• [Task objective]
Please copy out the entries below exactly, beginning with the line that contains "ML-DFT (r2SCAN) run on a-Si22.7Bi8.2Al4.6O64.5" and ending with the line that contains "ML-r2SCAN+rVV10 run on amorphous", and include nothing outside that span.

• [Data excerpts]
BEGIN

# Surrogate-model predictions for known or invented materials (not simulated directly)

ML-DFT (r2SCAN) run on monoclinic Pd2VSb8 (C2/m) finished: ΔEf = -0.16 eV per atom
ML-DFT (r2SCAN) run on largely disordered CaRu on amorphous ZrO2 with 2 O/nm² between them (remark: a learned potential made the glass; this method failed a lab check) finished: effective metal work function = 3.48 eV
ML-r2SCAN+rVV10 run on ZnGa2O2 (P21/c) finished: estimated bandgap energy = 0.00 eV
ML-DFT (r2SCAN) run on orthorhombic CdPtEu (Pnma) finished: shear modulus of elasticity = 27.4 GPa
ML-r2SCAN+rVV10 with HSE06 band edges run on vacancy-ordered double perovskite Cs2ZrCl6 (100)/tetragonal PrSF (001) (remark: 4f levels left out) finished: band offset VBM(Cs2ZrCl6) − VBM(PrSF) = -0.78 eV
ML-DFT (r2SCAN) run on a-Si22.7Bi8.2Al4.6O64.5 (remark: a learned potential made the glass) finished: low-frequency dielectric constant = 7.11
ML-r2SCAN+rVV10 run on Si0.97Ge0.03OxNy glass (N/(N+O) = 0.83) (remark: a learned potential made the glass) finished: mass density = 3.02 g/cc
ML-DFT (r2SCAN) run on orthorhombic AuFe8Si8 (Immm), (105)-oriented surface finished: ΔE_O* (r2SCAN) = -0.60 eV
ML-r2SCAN+rVV10 run on Hf0.49La0.44Ta0.07O1.815 glass (remark: a learned potential made the glass) finished: Young's modulus = 106 GPa
an ML model of the study of adsorption in HSE06 (starting from r2SCAN's structures) run on MgBaIr (Imma), (101) surface finished: DFT-HSE06 adsorption energy of atomic hydrogen = -0.88 eV
ML-r2SCAN+rVV10 run on amorphous Sb80B20 oxynitride with 50% N (remark: a learned potential made the glass) finished: ΔEf = -0.96 eV per atom
ML-DFT (r2SCAN) run on cubic Zn3ScLa2 (Pn-3) finished: ΔEf = -0.28 eV per atom
ML-hybrid DFT (HSE06) run on MgZrF6 (R-3) finished: estimated bandgap energy = 9.22 eV
ML-HSE06 with spin–orbit coupling run on ZnSe/GaP0.375As0.625 interface grown on GaAs(001) (remark: this method failed a lab check) finished: band offset CBM(GaAs0.625P0.375) − CBM(ZnSe) = 0.10 eV
ML-DFT (r2SCAN) run on AgTa2F11 (Ibam) finished: hole eff. mass = 22.7 m_e
ML-DD-RSH-CAM run on Na4UO5 (I4/m), interstitial H (remark: further charges may be stable) finished: (+1/0) thermodynamic transition level above the valence band edge = 3.21 eV
ML-r2SCAN with hybrid band edges run on a-Al0.9Hf0.1O1.55/InGaSb2 (remark: a learned potential made the glass; this method failed a lab check) finished: band offset CBM(Al0.9Hf0.1O1.55) − CBM(InGaSb2) = 3.15 eV
ML-DFT (r2SCAN) run on cubic UCeRb2O6 (Fm-3m), (311)-oriented surface finished: valence band maximum below the vacuum level = 4.70 eV
an ML model of a dielectric-dependent hybrid with spin–orbit coupling run on KNb0.5Sb0.5O3/LaAl0.25Lu0.75O3 on PbZr0.5Ti0.5O3(001) (remark: this method failed a lab check) finished: band offset CBM(LaAl0.25Lu0.75O3) − CBM(KNb0.5Sb0.5O3) = 2.78 eV
ML-DFT (r2SCAN) run on trigonal SrCu6Si5Pt2 (P-3m1), (0001)-oriented surface finished: vacuum work function = 2.48 eV
ML-HSE06 with spin–orbit coupling run on Ga0.5In0.5Sb/Hg0.3125Cd0.6875S0.625Se0.375 interface grown on GaSb(001) (remark: this method failed a lab check) finished: band offset CBM(Hg0.3125Cd0.6875S0.625Se0.375) − CBM(In0.5Ga0.5Sb) = -0.70 eV
ML-G0W0 with spin-orbit coupling run on triclinic Zn2MgLi2K2Se4S (P1) finished: estimated bandgap energy = 4.02 eV
ML-DFT (r2SCAN) run on monoclinic BiCu2YCa6Sr5O16 (P2_1/m) finished: shear modulus of elasticity = 59 GPa
ML-DFT (r2SCAN) run on Si0.38La0.24Ba0.2Lu0.18O1.59 glass (remark: a learned potential made the glass) finished: low-frequency dielectric constant = 12.9
ML-DFT (r2SCAN) run on orthorhombic Al2ZnBaS5 (Pna2_1), neutral sulfur-site vacancy, in the sulfur-rich limit finished: E_f = 3.29 eV
ML-DFT (r2SCAN) run on orthorhombic CuHo2As8O16 (Pbam) (remark: 4f levels left out) finished: estimated bandgap energy = 1.48 eV
ML-DFT (r2SCAN) run on a-HfO2 with a crystalline HfTl overlayer (remark: a learned potential made the glass; this method failed a lab check) finished: effective metal work function = 3.59 eV
ML-HSE06, on the structure from r2SCAN+rVV10 run on monoclinic Bi2LaRb3S6 (C2/m) finished: optical dielectric constant ε∞ calculated with HSE06 = 5.86
ML-r2SCAN+rVV10 run on KNaY2Se2S2 (P1), (101) surface finished: surface energy = 0.62 J/m2
ML-DFT (r2SCAN) run on a-ZrO2 with a HfPb overlayer, with 4.5 O/nm² at the interface (remark: a learned potential made the glass; this method failed a lab check) finished: effective metal work function = 3.67 eV
ML-r2SCAN with HSE06 band edges run on cubic ZnHgCs2F6 (Fm-3m), zinc-site vacancy, in the growth limit that most favours this defect (remark: further charges may be stable) finished: E_form (EF at midgap) = 1.01 eV
ML-DFT (r2SCAN) run on monoclinic In3Sc7 (P2_1/m) finished: bulk modulus = 66 GPa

END

• [Result below]
ML-DFT (r2SCAN) run on a-Si22.7Bi8.2Al4.6O64.5 (remark: a learned potential made the glass) finished: low-frequency dielectric constant = 7.11
ML-r2SCAN+rVV10 run on Si0.97Ge0.03OxNy glass (N/(N+O) = 0.83) (remark: a learned potential made the glass) finished: mass density = 3.02 g/cc
ML-DFT (r2SCAN) run on orthorhombic AuFe8Si8 (Immm), (105)-oriented surface finished: ΔE_O* (r2SCAN) = -0.60 eV
ML-r2SCAN+rVV10 run on Hf0.49La0.44Ta0.07O1.815 glass (remark: a learned potential made the glass) finished: Young's modulus = 106 GPa
an ML model of the study of adsorption in HSE06 (starting from r2SCAN's structures) run on MgBaIr (Imma), (101) surface finished: DFT-HSE06 adsorption energy of atomic hydrogen = -0.88 eV
ML-r2SCAN+rVV10 run on amorphous Sb80B20 oxynitride with 50% N (remark: a learned potential made the glass) finished: ΔEf = -0.96 eV per atom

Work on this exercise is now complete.